Your instructions. Once you reach the line containing "LaPtSn [Pnma], neutral" in the entries below, write out that line and each one after it down to the line containing "orthorhombic InOF (101)", exactly and with nothing added.

══ Data

orthorhombic Ti$_{6}$CuAl$_{5}$ [Cmmm] by ML-r²SCAN => predicted band gap 0.00 eV
rhombohedral SrSnO$_{3}$ [R-3], (Sr_Sn + Sn_Sr) defect complex, charge: 0 by ML-r²SCAN => E$_{f}$ (close antisite pair) 3.29 eV
monoclinic Au$_{8}$GaAl$_{2}$ [Pm], (121) face by ML-RPBE => ΔE_CO* (RPBE) -0.33 eV
monoclinic Pt$_{2}$SeO$_{3}$ [C2/m] by ML-r²SCAN+rVV10 => hole effective mass 1.88 m_0
orthorhombic Ba$_{8}$IrPd$_{3}$ [C222] by ML-r²SCAN => unscreened plasma frequency 1.95 eV
monoclinic K$_{3}$Bi$_{2}$PuS$_{6}$ [C2/m], phosphorus incorporated on the sulfur sublattice (P$_{\mathrm{S}}$) by ML-r²SCAN with HSE06 band edges (remark: further charges may be stable) => (0/+1) thermodynamic transition level above the valence band edge 0.52 eV
LaPtSn [Pnma], neutral Pt vacancy, Pt-rich by ML-r²SCAN => E$_{f}$ 2.40 eV
monoclinic Si$_{4}$SeSN$_{4}$O$_{24}$ [Cc] by ML-r²SCAN => hole effective mass 21.7 m_0
boron silicon oxide glass (Si/(B+Si) = 0.37) by ML-r²SCAN (remark: a learned potential made the glass) => ε$_{s}$ 3.64
orthorhombic SrCuScSe$_{2}$S [Cmcm], calcium incorporated on the selenium sublattice (Ca$_{\mathrm{Se}}$) by ML-r²SCAN with HSE06 band edges (remark: further charges may be stable) => (-1/0) thermodynamic transition level above the valence band edge 1.50 eV
Ti-doped Cu at 700 K by ML-r²SCAN => grain boundary segregation free energy -0.43 eV
amorphous Mg89P11 by ML-r²SCAN (remark: a learned potential made the glass) => mass density 2.16 g/cm3
orthorhombic InOF (101) with a cubic RbCl (100) overlayer by ML-r²SCAN+rVV10 (remark: this method failed a lab check) => work of separation 0.45 J m⁻²
tantalum aluminum scandium oxide glass (Al/(Ta+Al+Sc) = 0.37, Sc/(Ta+Al+Sc) = 0.18) by ML-r²SCAN+rVV10 (remark: a learned potential made the glass) => modulus of elasticity in tension 116 GPa
amorphous Al69Hf31 oxynitride with 44% N by ML-r²SCAN+rVV10 (remark: a learned potential made the glass) => modulus of elasticity in tension 176 GPa
orthorhombic BaNb$_{2}$O$_{6}$ (001) with a cubic Ca (100) overlayer by ML-r²SCAN+rVV10 (remark: this method failed a lab check) => work of separation 2.44 J m⁻²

════

Reply.
LaPtSn [Pnma], neutral Pt vacancy, Pt-rich by ML-r²SCAN => E$_{f}$ 2.40 eV
monoclinic Si$_{4}$SeSN$_{4}$O$_{24}$ [Cc] by ML-r²SCAN => hole effective mass 21.7 m_0
boron silicon oxide glass (Si/(B+Si) = 0.37) by ML-r²SCAN (remark: a learned potential made the glass) => ε$_{s}$ 3.64
orthorhombic SrCuScSe$_{2}$S [Cmcm], calcium incorporated on the selenium sublattice (Ca$_{\mathrm{Se}}$) by ML-r²SCAN with HSE06 band edges (remark: further charges may be stable) => (-1/0) thermodynamic transition level above the valence band edge 1.50 eV
Ti-doped Cu at 700 K by ML-r²SCAN => grain boundary segregation free energy -0.43 eV
amorphous Mg89P11 by ML-r²SCAN (remark: a learned potential made the glass) => mass density 2.16 g/cm3
orthorhombic InOF (101) with a cubic RbCl (100) overlayer by ML-r²SCAN+rVV10 (remark: this method failed a lab check) => work of separation 0.45 J m⁻²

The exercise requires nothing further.